◆ **Assignment**
Give back only the line containing "of 1.57 m₀." and every line after it through the end of the data below, transcribed exactly.

◆ **The input**
----
ML-r2SCAN+U predicts that Li<sub>5</sub>PuO<sub>6</sub> in C2/m has an effective hole mass of 2.68 m₀.
ML-r2SCAN+rVV10 gives Ba<sub>2</sub>HgSbAs in Cmc2<sub>1</sub> an effective hole mass of 0.35 m₀.
ML-r2SCAN+U+rVV10 gives K2MnBr6 in P21/c an effective hole mass of 2.32 m₀.
ML-r2SCAN+rVV10 predicts that Nb<sub>3</sub>Ir<sub>2</sub>Br<sub>4</sub>F<sub>11</sub> in C2/m has an effective hole mass of 5.0 m₀.
ML-r2SCAN+rVV10 gives K<sub>3</sub>TlS<sub>3</sub> in C2/m an effective hole mass of 4.1 m₀.
ML-r2SCAN+U predicts that CaNiC<sub>2</sub>O<sub>6</sub> in C2/c has an effective hole mass of 4.6 m₀.
ML-r2SCAN+U+rVV10 predicts that KTiCaCl<sub>6</sub> in C2/c has an effective hole mass of 17.6 m₀.
ML-r2SCAN gives CaTbAgS3 in Fm-3m an effective hole mass of 0.82 m₀.
ML-r2SCAN+rVV10 predicts that Y<sub>3</sub>Pd<sub>3</sub>Sb<sub>4</sub> in I-43d has an effective hole mass of 1.57 m₀.
ML-r2SCAN predicts that BaAlGe<sub>4</sub>O<sub>3</sub>N<sub>5</sub> in Cmc2<sub>1</sub> has an effective hole mass of 3.6 m₀.
ML-r2SCAN gives Sr<sub>2</sub>InRuO<sub>6</sub> in Cm an effective hole mass of 3.8 m₀.
ML-r2SCAN predicts that CsAg2GaF6 in R-3 has an effective hole mass of 24.6 m₀.
ML-r2SCAN gives SrMnRuO<sub>5</sub> in C2 an effective hole mass of 2.75 m₀.
ML-r2SCAN gives Rb<sub>4</sub>TeO<sub>5</sub> in I4/m an effective hole mass of 9.6 m₀.
ML-r2SCAN gives SrSiP<sub>5</sub> in Cc an effective hole mass of 1.21 m₀.
ML-r2SCAN+rVV10 gives Na6OCl4 in P312 an effective hole mass of 16.4 m₀.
Surrogate-model predictions for possibly hypothetical materials.

1. ScCo$_4$Ga$_3$ in I4/mmm, tetragonal: ML-r2SCAN shear modulus 89 GPa
2. melt-quenched amorphous Y$_{0.38}$Si$_{0.34}$La$_{0.28}$O$_{1.67}$: an ML model of a learned potential density 4.75 g/cm³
----
◆ **Task result**
ML-r2SCAN+rVV10 predicts that Y<sub>3</sub>Pd<sub>3</sub>Sb<sub>4</sub> in I-43d has an effective hole mass of 1.57 m₀.
ML-r2SCAN predicts that BaAlGe<sub>4</sub>O<sub>3</sub>N<sub>5</sub> in Cmc2<sub>1</sub> has an effective hole mass of 3.6 m₀.
ML-r2SCAN gives Sr<sub>2</sub>InRuO<sub>6</sub> in Cm an effective hole mass of 3.8 m₀.
ML-r2SCAN predicts that CsAg2GaF6 in R-3 has an effective hole mass of 24.6 m₀.
ML-r2SCAN gives SrMnRuO<sub>5</sub> in C2 an effective hole mass of 2.75 m₀.
ML-r2SCAN gives Rb<sub>4</sub>TeO<sub>5</sub> in I4/m an effective hole mass of 9.6 m₀.
ML-r2SCAN gives SrSiP<sub>5</sub> in Cc an effective hole mass of 1.21 m₀.
ML-r2SCAN+rVV10 gives Na6OCl4 in P312 an effective hole mass of 16.4 m₀.
Surrogate-model predictions for possibly hypothetical materials.

1. ScCo$_4$Ga$_3$ in I4/mmm, tetragonal: ML-r2SCAN shear modulus 89 GPa
2. melt-quenched amorphous Y$_{0.38}$Si$_{0.34}$La$_{0.28}$O$_{1.67}$: an ML model of a learned potential density 4.75 g/cm³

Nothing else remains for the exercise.